- **The problem**: Everything before the line containing "Ge2 Sb1 Sc1" is to be left out; repeat that line and all lines after it exactly, to the end of the data.
━━ Dataset entries ━━
Computed values

PbZrO3 (P4mm) | PBE | ΔH_f -2.48 eV atom⁻¹
Cr2MnP3 (P-3m1) | PBEsol (remark: doubtful) | ΔH_f -0.59 eV atom⁻¹
C5 Si4 Sn1 (#156) | rev-vdW-DF2 (remark: doubtful: it includes the strain energy of another functional's geometry) | ΔH_f 0.11 eV atom⁻¹
MgZnSe2 (P4/mmm) | WC | ΔH_f -0.82 eV atom⁻¹
barium zirconium tin oxide (Ba4ZrSnO8) (#12) | LDA | ΔH_f -3.10 eV atom⁻¹
CuSbS2 (Pmn21) | PBE+D3(BJ) | ΔH_f -0.26 eV atom⁻¹; vs experiment: CuSbS2 (Pnma): formation enthalpy = -119 kJ/mol, or -0.308 eV/atom (298 K, EMF)
LiCe2ZnIn2 intermetallic (#187) | PBE | ΔH_f -0.30 eV atom⁻¹
Ge2 Sb1 Sc1 Te5 (#160) | LDA (remark: doubtful: it includes the strain energy of another functional's geometry) | ΔH_f -0.39 eV atom⁻¹
titanium niobium nitride (Ti5NbN6) (#164) | PBEsol | ΔH_f -1.83 eV atom⁻¹
In2O3 (P-3m1) | r²SCAN | ΔH_f -1.68 eV atom⁻¹; vs experiment: In2O3 (Ia-3): formation enthalpy = -221.3 kcal/mol (298 K)
TaNbRu2 intermetallic (#47) | PW91 (remark: doubtful: it includes the strain energy of another functional's geometry) | ΔH_f -0.25 eV atom⁻¹
tin mercury selenide (SnHgSe2) (#115) | LDA | ΔH_f -0.07 eV atom⁻¹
━━━
- **Solution for this task**:
Ge2 Sb1 Sc1 Te5 (#160) | LDA (remark: doubtful: it includes the strain energy of another functional's geometry) | ΔH_f -0.39 eV atom⁻¹
titanium niobium nitride (Ti5NbN6) (#164) | PBEsol | ΔH_f -1.83 eV atom⁻¹
In2O3 (P-3m1) | r²SCAN | ΔH_f -1.68 eV atom⁻¹; vs experiment: In2O3 (Ia-3): formation enthalpy = -221.3 kcal/mol (298 K)
TaNbRu2 intermetallic (#47) | PW91 (remark: doubtful: it includes the strain energy of another functional's geometry) | ΔH_f -0.25 eV atom⁻¹
tin mercury selenide (SnHgSe2) (#115) | LDA | ΔH_f -0.07 eV atom⁻¹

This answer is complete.